**TO DO**
The line containing "VBM-referenced 0.71 eV" marks the end, so write out exactly every line from the top of the entries below through that one.

**SOURCE DATA**

········

Machine-learning estimates, not calculations

Crystal	Symmetry	System	Theory	Remark	Result
wurtzite GaN	P63mc	Cu interstitial paired with a H atom at an interstitial site	estimated HSE06	shallow levels aren't counted	thermodynamic +2/0 level above the valence band 2.14 eV
4H-SiC	-	P interstitial carrying total charge +1	surrogate r2SCAN	-	migration barrier 1.53 eV
InGaZnO4	P2/m	Mn_Ga substitution next to a H_i interstitial, an ordered alloy	ML-estimated HSE06	shallow levels aren't counted	+2/+1 level, VBM-referenced 0.71 eV
β-Ga2O3	-	Hf on Ga's site next to Si on Ga's site	estimated HSE06	-	binding energy (positive if they attract) (between neutral defects) -0.28 eV
HfO2	P21/c	interstitial W atoms with charge 0, monoclinic	estimated HSE06	-	hopping barrier for long-range diffusion 3.08 eV
Hf0.5Zr0.5O2 in hafnia's polar orthorhombic form, with Hf and Zr in alternate (001) planes	-	complex of an interstitial O atom and La on the Zr sublattice at nearest-neighbour separation	ML-predicted HSE06	shallow levels aren't counted	position of the -1/-3 level above the VBM 2.37 eV
B4 ZnO	-	Sr substituting for Zn adjacent to the Y_Zn substitutional defect	ML-HSE06	-	binding energy at E_F = mid-gap -0.01 eV
sinoite (Si2N2O)	-	nearest-neighbour pair of Zn substituting for Si and a vacant N site	estimated HSE06	shallow levels aren't counted	thermodynamic charge transition level (0/-1) from the valence band 1.38 eV
Ge	Fd-3m	Fe substituting Ge and migrating via a Ge vacancy in the +1 charge state, diamond-cubic	surrogate r2SCAN	-	migration barrier 0.86 eV
alpha-Al2O3	R-3c	B_Al-Lu_Al pair	ML-estimated HSE06	-	energy lowering upon pairing, B_Al(+1) + Lu_Al(0) → B_Al–Lu_Al(+1) 0.6 eV
β-Si3N4	-	nearest-neighbour configuration of an empty N lattice site and the K-on-Si substitution	ML-HSE06	shallow levels aren't counted	0/-2 charge-state transition energy above the VBM 2.1 eV
silicon	-	Ag in place of one Si atom paired with Hf replacing a Si atom	estimated HSE06	shallow levels aren't counted	transition level for 0/-1 relative to the VBM 0.69 eV
bixbyite In2O3	-	complex of a Lu_In substitution and a missing In atom	surrogate HSE06	-	binding energy of the -3 complex 0.15 eV
diamond	-	nitrogen at a carbon site next to oxygen at a carbon site	ML-HSE06	-	neutral-state association energy 3.74 eV
hexagonal La2O3	-	V_La-K_i complex	surrogate HSE06	-	binding energy (positive if they attract) (v_La(-1) + K_i(+1) → v_La–K_i(0)) 1.54 eV
wurtzite AlN	-	N vacancy adjacent to the N vacancy	ML-estimated HSE06	-	neutral binding energy 1.03 eV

········

**PROBLEM SOLUTION**
Machine-learning estimates, not calculations

Crystal	Symmetry	System	Theory	Remark	Result
wurtzite GaN	P63mc	Cu interstitial paired with a H atom at an interstitial site	estimated HSE06	shallow levels aren't counted	thermodynamic +2/0 level above the valence band 2.14 eV
4H-SiC	-	P interstitial carrying total charge +1	surrogate r2SCAN	-	migration barrier 1.53 eV
InGaZnO4	P2/m	Mn_Ga substitution next to a H_i interstitial, an ordered alloy	ML-estimated HSE06	shallow levels aren't counted	+2/+1 level, VBM-referenced 0.71 eV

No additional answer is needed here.